Up through the line that contains "Al 41.154 1.187 -0.003", retype the entries exactly, beginning at the very first line.

** Opening Records to process block **

Relaxed structures from a DFT study of Ag on Al's site at the 1/2⟨110⟩ 60° dislocation in Al (Fm-3m)

They can include metastable forms and reference structures, such as a clean host or a free molecule. Learned potentials proposed many of the starting structures, and made any amorphous part.

The defect in the dipole's cell (AgAl629), relaxed in PBEsol with the first 423 atoms held:
630
Lattice="43.3893 0 -0.7098 1.2841 27.7781 0.7352 0 0 8.5178" pbc="T T T"
Al 42.283 10.453 -0.291
Al 39.009 12.646 -0.262
Al 27.617 3.15 -0.191
Al 22.583 3.271 -0.233
Al 24.313 5.518 -0.17
Al 40.767 8.048 -0.192
Al 37.442 10.248 -0.186
Al 36.067 0.99 -0.058
Al 32.639 3.179 -0.118
Al 37.671 3.33 -0.068
Al 29.294 5.449 -0.14
Al 34.268 5.519 -0.109
Al 39.254 5.678 -0.104
Al 26.018 7.792 -0.125
Al 30.944 7.769 -0.119
Al 21.109 7.94 -0.125
Al 35.867 7.873 -0.133
Al 41.154 1.187 -0.003
Al 42.734 3.523 -0.03
Al 2.209 8.272 0.344
Al 3.698 10.674 0.251
Al 0.896 5.864 0.652
Al 2.873 1.386 0.794
Al 4.491 3.717 0.83
Al 39.265 24.295 0.781
Al 44.328 24.488 0.819
Al 40.845 26.63 0.753
Al 41.233 19.77 0.943
Al 42.745 22.14 0.854
Al 8.019 1.49 0.991
Al 42.991 15.171 1.014
Al 39.718 17.365 1.043
Al 18.273 1.177 1.109
Al 13.153 1.408 1.09
Al 9.747 3.768 1.118
Al 6.125 5.994 1.135
Al 41.42 12.756 1.096
Al 38.171 14.949 1.142
Al 25.104 3.194 1.203
Al 20.053 3.373 1.179
Al 14.944 3.61 1.175
Al 21.814 5.596 1.242
Al 43.195 8.152 1.166
Al 39.868 10.345 1.187
Al 36.594 12.546 1.214
Al 33.527 0.907 1.316
Al 30.129 3.143 1.265
Al 35.153 3.246 1.332
Al 26.805 5.466 1.262
Al 31.78 5.468 1.298
Al 36.758 5.592 1.316
Al 16.768 5.804 1.251
Al 41.759 5.77 1.322
Al 11.492 6.012 1.274
Al 28.48 7.762 1.299
Al 33.406 7.808 1.298
Al 23.559 7.853 1.292
Al 18.676 8.045 1.302
Al 38.322 7.954 1.264
Al 13.914 8.303 1.338
Al 35.008 10.167 1.269
Al 38.609 1.086 1.392
Al 40.196 3.424 1.367
Al 9.278 8.399 1.398
Al 15.6 10.571 1.396
Al 17.28 12.84 1.433
Al 10.841 10.766 1.463
Al 12.485 13.056 1.479
Al 14.131 15.335 1.505
Al 9.285 15.421 1.545
Al 15.8 17.611 1.541
Al 2.543 26.828 1.519
Al 4.59 8.361 1.597
Al 6.091 10.733 1.584
Al 7.673 13.087 1.55
Al 4.438 15.35 1.617
Al 1.169 17.57 1.647
Al 6.042 17.709 1.586
Al 10.927 17.733 1.557
Al 2.744 19.945 1.594
Al 12.593 20.028 1.586
Al 7.667 20.05 1.58
Al 4.342 22.299 1.57
Al 14.298 22.302 1.631
Al 9.317 22.37 1.6
Al 5.97 24.639 1.578
Al 7.621 26.969 1.622
Al 2.851 12.971 1.67
Al 16.026 24.549 1.694
Al 10.992 24.67 1.651
Al 12.698 26.944 1.728
Al 1.298 10.569 1.763
Al 17.784 26.762 1.766
Al 1.9 3.621 2.147
Al 38.295 26.529 2.14
Al 0.314 1.288 2.159
Al 3.465 5.945 2.217
Al 41.802 24.394 2.223
Al 43.389 26.731 2.198
Al 5.437 1.463 2.298
Al 43.678 19.864 2.326
Al 40.24 22.048 2.268
Al 7.12 3.751 2.441
Al 43.83 12.869 2.449
Al 42.132 17.473 2.403
Al 38.805 19.665 2.425
Al 15.714 1.298 2.523
Al 10.59 1.477 2.476
Al 42.283 10.453 2.548
Al 40.58 15.061 2.495
Al 27.617 3.15 2.649
Al 22.583 3.271 2.606
Al 17.508 3.488 2.596
Al 12.357 3.721 2.583
Al 40.767 8.048 2.648
Al 39.009 12.646 2.577
Al 32.639 3.179 2.722
Al 29.294 5.449 2.7
Al 24.312 5.518 2.669
Al 34.268 5.519 2.73
Al 19.304 5.694 2.663
Al 39.254 5.678 2.736
Al 14.176 5.92 2.684
Al 8.78 6.023 2.666
Al 26.018 7.792 2.714
Al 30.943 7.769 2.72
Al 21.109 7.94 2.714
Al 35.867 7.873 2.706
Al 16.274 8.166 2.736
Al 37.442 10.248 2.653
Al 36.067 0.99 2.781
Al 41.154 1.187 2.837
Al 37.671 3.33 2.771
Al 42.734 3.523 2.809
Al 11.592 8.408 2.785
Al 17.988 10.436 2.791
Al 13.221 10.698 2.846
Al 6.946 8.365 2.88
Al 8.466 10.761 2.934
Al 14.886 12.964 2.875
Al 10.078 13.096 2.929
Al 11.711 15.399 2.942
Al 5.264 13.044 3.023
Al 6.861 15.402 2.995
Al 3.602 17.651 3.031
Al 8.484 17.739 2.988
Al 13.367 17.689 2.969
Al 5.204 20.01 3.003
Al 15.051 19.967 3.008
Al 10.131 20.057 3.002
Al 1.852 22.226 2.984
Al 6.83 22.35 3.002
Al 11.806 22.353 3.037
Al 3.457 24.572 2.968
Al 8.481 24.676 3.034
Al 5.082 26.911 2.983
Al 3.698 10.674 3.091
Al 2.017 15.271 3.087
Al 13.506 24.626 3.097
Al 10.161 26.978 3.105
Al 2.209 8.272 3.184
Al 15.237 26.868 3.173
Al 0.896 5.864 3.491
Al 2.873 1.386 3.633
Al 39.265 24.295 3.62
Al 40.845 26.63 3.592
Al 4.491 3.717 3.669
Al 42.745 22.14 3.694
Al 44.328 24.488 3.658
Al 8.019 1.49 3.83
Al 41.233 19.77 3.782
Al 18.273 1.177 3.948
Al 13.153 1.408 3.929
Al 41.42 12.756 3.935
Al 42.991 15.171 3.853
Al 39.718 17.365 3.882
Al 25.104 3.194 4.042
Al 20.053 3.373 4.018
Al 14.944 3.61 4.014
Al 9.747 3.768 3.958
Al 6.125 5.994 3.974
Al 43.195 8.152 4.005
Al 39.868 10.345 4.027
Al 38.171 14.949 3.981
Al 30.129 3.143 4.105
Al 26.805 5.466 4.102
Al 31.78 5.468 4.137
Al 21.814 5.596 4.082
Al 16.768 5.804 4.09
Al 11.492 6.012 4.114
Al 28.48 7.762 4.138
Al 33.406 7.808 4.137
Al 23.559 7.853 4.131
Al 18.676 8.045 4.142
Al 38.322 7.954 4.104
Al 35.008 10.167 4.108
Al 36.594 12.546 4.053
Al 33.527 0.907 4.155
Al 38.609 1.086 4.231
Al 35.153 3.246 4.171
Al 40.196 3.424 4.206
Al 36.758 5.592 4.155
Al 41.759 5.77 4.161
Al 13.914 8.303 4.177
Al 9.278 8.399 4.238
Al 15.6 10.571 4.235
Al 10.841 10.766 4.302
Al 17.28 12.84 4.272
Al 12.485 13.056 4.318
Al 14.131 15.335 4.344
Al 4.59 8.361 4.436
Al 6.091 10.733 4.423
Al 7.673 13.087 4.389
Al 9.285 15.421 4.384
Al 15.8 17.611 4.38
Al 6.042 17.709 4.425
Al 10.927 17.733 4.397
Al 2.744 19.945 4.433
Al 12.593 20.028 4.425
Al 7.667 20.05 4.419
Al 4.342 22.299 4.409
Al 9.317 22.37 4.44
Al 5.97 24.639 4.417
Al 2.543 26.828 4.358
Al 2.851 12.971 4.509
Al 4.438 15.35 4.456
Al 1.169 17.57 4.487
Al 14.298 22.302 4.47
Al 16.026 24.549 4.533
Al 10.992 24.67 4.49
Al 7.621 26.969 4.461
Al 1.298 10.569 4.602
Al 17.784 26.762 4.605
Al 12.698 26.944 4.567
Al 0.314 1.288 4.998
Al 1.9 3.621 4.986
Al 38.295 26.529 4.98
Al 43.389 26.731 5.037
Al 5.437 1.463 5.137
Al 3.465 5.945 5.056
Al 40.24 22.048 5.107
Al 41.802 24.394 5.062
Al 42.132 17.473 5.243
Al 43.678 19.864 5.165
Al 10.59 1.477 5.316
Al 7.12 3.751 5.281
Al 43.83 12.869 5.289
Al 40.58 15.061 5.334
Al 38.805 19.665 5.265
Al 15.714 1.298 5.362
Al 22.583 3.271 5.445
Al 17.508 3.488 5.436
Al 12.357 3.721 5.422
Al 42.283 10.453 5.387
Al 39.009 12.646 5.417
Al 27.617 3.15 5.488
Al 29.294 5.449 5.539
Al 24.312 5.518 5.508
Al 19.304 5.694 5.502
Al 14.176 5.92 5.523
Al 8.78 6.023 5.506
Al 35.867 7.873 5.545
Al 40.767 8.048 5.487
Al 37.442 10.248 5.493
Al 36.067 0.99 5.62
Al 32.639 3.179 5.561
Al 37.671 3.33 5.61
Al 42.734 3.523 5.648
Al 34.268 5.519 5.57
Al 39.254 5.678 5.575
Al 26.018 7.792 5.553
Al 30.944 7.769 5.56
Al 21.109 7.94 5.553
Al 16.274 8.166 5.576
Al 11.592 8.408 5.624
Al 17.988 10.436 5.63
Al 41.154 1.187 5.676
Al 6.946 8.365 5.72
Al 13.221 10.698 5.685
Al 14.886 12.964 5.714
Al 8.466 10.761 5.773
Al 10.078 13.096 5.768
Al 6.861 15.402 5.835
Al 11.711 15.399 5.781
Al 8.484 17.739 5.827
Al 13.367 17.689 5.809
Al 5.204 20.01 5.842
Al 15.051 19.967 5.847
Al 10.131 20.057 5.841
Al 1.852 22.226 5.823
Al 6.83 22.35 5.841
Al 3.457 24.572 5.807
Al 5.082 26.911 5.823
Al 3.698 10.674 5.93
Al 5.264 13.044 5.863
Al 2.017 15.271 5.926
Al 3.602 17.651 5.871
Al 11.806 22.353 5.877
Al 13.506 24.626 5.936
Al 8.481 24.676 5.873
Al 10.161 26.978 5.945
Al 2.209 8.272 6.023
Al 15.237 26.868 6.012
Al 0.896 5.864 6.33
Al 40.845 26.63 6.432
Al 2.873 1.386 6.472
Al 4.491 3.717 6.508
Al 42.745 22.14 6.533
Al 39.265 24.295 6.459
Al 44.328 24.488 6.497
Al 41.233 19.77 6.622
Al 8.019 1.49 6.669
Al 42.991 15.171 6.692
Al 39.718 17.365 6.722
Al 18.273 1.177 6.787
Al 13.153 1.408 6.769
Al 9.747 3.768 6.797
Al 6.125 5.994 6.814
Al 43.195 8.152 6.845
Al 41.42 12.756 6.775
Al 38.171 14.949 6.82
Al 30.129 3.143 6.944
Al 25.104 3.194 6.882
Al 20.053 3.373 6.858
Al 14.944 3.61 6.853
Al 26.805 5.466 6.941
Al 21.814 5.596 6.921
Al 16.768 5.804 6.929
Al 38.322 7.954 6.943
Al 35.008 10.167 6.948
Al 39.868 10.345 6.866
Al 36.594 12.546 6.893
Al 33.527 0.907 6.995
Al 35.153 3.246 7.01
Al 40.196 3.424 7.046
Al 31.78 5.468 6.976
Al 36.758 5.592 6.995
Al 41.759 5.77 7
Al 11.493 6.012 6.953
Al 28.48 7.762 6.977
Al 33.406 7.808 6.976
Al 23.559 7.853 6.971
Al 18.676 8.045 6.981
Al 13.914 8.303 7.016
Al 38.609 1.086 7.071
Al 9.278 8.399 7.077
Al 15.6 10.571 7.074
Al 10.841 10.766 7.142
Al 17.28 12.84 7.112
Al 7.673 13.087 7.228
Al 12.485 13.056 7.157
Al 14.131 15.335 7.183
Al 9.285 15.421 7.223
Al 15.8 17.611 7.219
Al 10.927 17.733 7.236
Al 4.342 22.299 7.248
Al 2.543 26.828 7.197
Al 4.59 8.361 7.275
Al 6.091 10.733 7.262
Al 2.851 12.971 7.348
Al 4.438 15.35 7.295
Al 1.169 17.57 7.326
Al 6.042 17.709 7.265
Al 2.744 19.945 7.273
Al 12.593 20.028 7.264
Al 7.667 20.05 7.258
Al 14.298 22.302 7.31
Al 9.317 22.37 7.279
Al 5.97 24.639 7.256
Al 10.992 24.67 7.33
Al 7.621 26.969 7.301
Al 1.298 10.569 7.442
Al 16.026 24.549 7.372
Al 17.784 26.762 7.445
Al 12.698 26.944 7.406
Al 0.314 1.288 7.838
Al 1.9 3.621 7.826
Al 38.295 26.529 7.819
Al 3.465 5.945 7.895
Al 40.24 22.048 7.947
Al 41.802 24.394 7.901
Al 43.389 26.731 7.876
Al 5.437 1.463 7.977
Al 43.678 19.864 8.005
Al 7.12 3.751 8.12
Al 43.83 12.869 8.128
Al 42.132 17.473 8.082
Al 38.805 19.665 8.104
Al 15.714 1.298 8.202
Al 10.59 1.477 8.155
Al 40.58 15.061 8.174
Al 17.508 3.488 8.275
Al 12.357 3.721 8.262
Al 19.304 5.694 8.341
Al 8.78 6.023 8.345
Al 14.176 5.92 8.362
Al 16.274 8.166 8.415
Al 11.592 8.408 8.464
Al 17.988 10.436 8.47
Al 13.221 10.698 8.524
Al 6.946 8.365 8.559
Al 8.466 10.761 8.613
Al 14.886 12.964 8.553
Al 10.078 13.096 8.607
Al 11.711 15.399 8.621
Al 13.367 17.689 8.648
Al 3.457 24.572 8.647
Al 5.264 13.044 8.702
Al 6.861 15.402 8.674
Al 3.602 17.651 8.71
Al 8.484 17.739 8.667
Al 5.204 20.01 8.681
Al 15.051 19.967 8.687
Al 10.131 20.057 8.68
Al 1.852 22.226 8.663
Al 6.83 22.35 8.681
Al 11.806 22.353 8.716
Al 8.481 24.676 8.713
Al 5.082 26.911 8.662
Al 2.017 15.271 8.766
Al 13.506 24.626 8.776
Al 10.161 26.978 8.784
Al 15.237 26.868 8.852
Al 25.912 0.878 -0.266
Al 20.824 1.06 -0.305
Al 30.987 0.85 -0.161
Al 34.175 12.467 -0.156
Al 27.684 10.083 -0.098
Al 32.57 10.108 -0.125
Al 22.811 10.211 -0.08
Al 29.328 12.392 -0.086
Al 30.945 14.727 -0.09
Al 24.482 12.484 -0.044
Al 26.131 14.764 -0.02
Al 29.34 19.431 0.058
Al 27.097 21.807 0.196
Al 32.484 21.825 0.332
Al 28.856 24.048 0.341
Al 23.653 24.22 0.291
Al 25.456 26.415 0.373
Al 30.586 26.327 0.473
Al 34.113 24.101 0.63
Al 35.736 26.432 0.666
Al 37.713 21.955 0.807
Al 23.373 0.954 1.128
Al 36.404 19.545 1.12
Al 28.448 0.841 1.196
Al 34.917 17.144 1.211
Al 25.243 10.13 1.331
Al 30.128 10.079 1.312
Al 31.751 12.414 1.304
Al 33.351 14.773 1.276
Al 20.391 10.315 1.353
Al 26.901 12.415 1.356
Al 22.072 12.588 1.392
Al 28.54 14.711 1.369
Al 23.729 14.861 1.426
Al 30.15 17.058 1.354
Al 31.674 19.45 1.419
Al 18.94 15.114 1.469
Al 25.394 17.124 1.458
Al 20.626 17.388 1.509
Al 27.028 19.401 1.525
Al 22.339 19.663 1.566
Al 17.502 19.881 1.587
Al 29.805 21.787 1.629
Al 24.433 21.904 1.616
Al 19.301 22.126 1.641
Al 26.246 24.105 1.726
Al 21.096 24.337 1.706
Al 28.018 26.344 1.826
Al 22.893 26.527 1.78
Al 31.479 24.061 1.862
Al 33.168 26.354 2.003
Al 35.143 21.875 2.077
Al 36.708 24.198 2.152
Al 20.825 1.061 2.534
Al 37.314 17.248 2.539
Al 25.911 0.875 2.573
Al 35.762 14.846 2.63
Al 30.988 0.849 2.678
Al 27.685 10.084 2.742
Al 32.57 10.108 2.714
Al 34.175 12.467 2.682
Al 30.945 14.729 2.748
Al 32.526 17.081 2.714
Al 34.027 19.457 2.706
Al 22.811 10.21 2.76
Al 29.328 12.392 2.753
Al 24.481 12.486 2.794
Al 19.673 12.71 2.831
Al 26.132 14.763 2.82
Al 27.78 17.046 2.828
Al 21.335 14.986 2.868
Al 16.542 15.236 2.908
Al 23.016 17.259 2.907
Al 18.222 17.508 2.948
Al 29.34 19.41 2.899
Al 24.708 19.528 2.969
Al 19.936 19.777 2.999
Al 27.093 21.796 3.035
Al 21.838 22.022 3.054
Al 16.794 22.224 3.059
Al 23.661 24.214 3.129
Al 18.554 24.448 3.123
Al 32.48 21.823 3.17
Al 28.846 24.045 3.181
Al 25.455 26.415 3.214
Al 20.335 26.646 3.193
Al 30.585 26.323 3.312
Al 34.114 24.101 3.47
Al 35.734 26.431 3.505
Al 37.713 21.954 3.646
Al 28.448 0.84 4.035
Al 23.373 0.953 3.968
Al 34.917 17.143 4.049
Al 36.405 19.544 3.96
Al 31.752 12.415 4.142
Al 33.351 14.772 4.116
Al 25.243 10.129 4.17
Al 30.127 10.077 4.151
Al 20.391 10.315 4.192
Al 26.902 12.414 4.195
Al 22.072 12.588 4.232
Al 28.541 14.709 4.207
Al 30.151 17.054 4.202
Al 23.728 14.861 4.265
Al 18.941 15.113 4.308
Al 25.396 17.123 4.291
Al 27.033 19.396 4.345
Al 31.676 19.448 4.256
Al 20.625 17.388 4.35
Al 22.338 19.662 4.408
Al 17.502 19.881 4.426
Al 29.8 21.786 4.472
Al 24.427 21.907 4.467
Al 19.302 22.127 4.478
Al 21.095 24.338 4.545
Al 26.245 24.105 4.564
Al 22.893 26.528 4.616
Al 31.475 24.055 4.702
Al 28.018 26.342 4.667
Al 33.166 26.352 4.842
Al 35.145 21.874 4.914
Al 36.71 24.197 4.991
Al 25.913 0.877 5.414
Al 20.825 1.06 5.374
Al 37.315 17.248 5.378
Al 30.986 0.848 5.517
Al 34.175 12.467 5.522
Al 35.763 14.847 5.47
Al 34.029 19.454 5.545
Al 27.683 10.083 5.581
Al 32.571 10.108 5.553
Al 22.812 10.21 5.598
Al 29.327 12.391 5.593
Al 24.482 12.483 5.632
Al 30.944 14.727 5.59
Al 32.528 17.081 5.556
Al 19.674 12.711 5.671
Al 26.131 14.759 5.659
Al 21.334 14.987 5.707
Al 16.541 15.235 5.746
Al 27.784 17.03 5.667
Al 23.022 17.261 5.745
Al 29.343 19.414 5.74
Al 18.22 17.507 5.788
Al 24.708 19.536 5.81
Al 19.935 19.776 5.84
Al 27.093 21.801 5.874
Al 21.824 22.026 5.891
Al 16.794 22.224 5.898
Al 32.501 21.823 6.006
Al 28.848 24.04 6.025
Al 23.65 24.224 5.966
Al 18.553 24.449 5.961
Al 20.334 26.647 6.032
Al 30.582 26.324 6.149
Al 25.457 26.414 6.054
Al 34.12 24.104 6.307
Al 35.738 26.433 6.344
Al 37.713 21.955 6.486
Al 23.372 0.955 6.808
Al 36.407 19.545 6.798
Al 28.446 0.841 6.875
Al 34.917 17.143 6.89
Al 25.243 10.129 7.008
Al 30.128 10.077 6.99
Al 20.391 10.315 7.032
Al 26.901 12.415 7.035
Al 31.752 12.415 6.982
Al 28.537 14.715 7.05
Al 33.352 14.772 6.956
Al 30.158 17.047 7.041
Al 22.072 12.589 7.071
Al 23.727 14.855 7.104
Al 18.941 15.115 7.147
Al 25.394 17.117 7.131
Al 31.666 19.451 7.097
Al 20.63 17.388 7.189
Ag 27.032 19.413 7.189
Al 22.346 19.666 7.245
Al 17.501 19.881 7.266
Al 29.873 21.808 7.312
Al 24.379 21.921 7.303
Al 19.301 22.127 7.318
Al 26.242 24.086 7.4
Al 21.092 24.34 7.384
Al 31.498 24.075 7.542
Al 28.014 26.339 7.505
Al 22.891 26.528 7.457
Al 33.174 26.358 7.681
Al 35.141 21.874 7.754
Al 36.707 24.197 7.831
Al 37.315 17.248 8.217
Al 35.763 14.847 8.309
Al 32.529 17.082 8.393
Al 34.025 19.457 8.383
Al 19.674 12.711 8.51
Al 21.334 14.987 8.546
Al 27.779 17.044 8.508
Al 16.541 15.235 8.586
Al 23.022 17.261 8.583
Al 18.22 17.507 8.626
Al 24.708 19.533 8.64
Al 19.935 19.776 8.677
Al 21.824 22.025 8.734
Al 16.795 22.224 8.737
Al 18.554 24.448 8.801
Al 20.334 26.647 8.871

** Closing Records to process block **

→ **Result of this task**:
Relaxed structures from a DFT study of Ag on Al's site at the 1/2⟨110⟩ 60° dislocation in Al (Fm-3m)

They can include metastable forms and reference structures, such as a clean host or a free molecule. Learned potentials proposed many of the starting structures, and made any amorphous part.

The defect in the dipole's cell (AgAl629), relaxed in PBEsol with the first 423 atoms held:
630
Lattice="43.3893 0 -0.7098 1.2841 27.7781 0.7352 0 0 8.5178" pbc="T T T"
Al 42.283 10.453 -0.291
Al 39.009 12.646 -0.262
Al 27.617 3.15 -0.191
Al 22.583 3.271 -0.233
Al 24.313 5.518 -0.17
Al 40.767 8.048 -0.192
Al 37.442 10.248 -0.186
Al 36.067 0.99 -0.058
Al 32.639 3.179 -0.118
Al 37.671 3.33 -0.068
Al 29.294 5.449 -0.14
Al 34.268 5.519 -0.109
Al 39.254 5.678 -0.104
Al 26.018 7.792 -0.125
Al 30.944 7.769 -0.119
Al 21.109 7.94 -0.125
Al 35.867 7.873 -0.133
Al 41.154 1.187 -0.003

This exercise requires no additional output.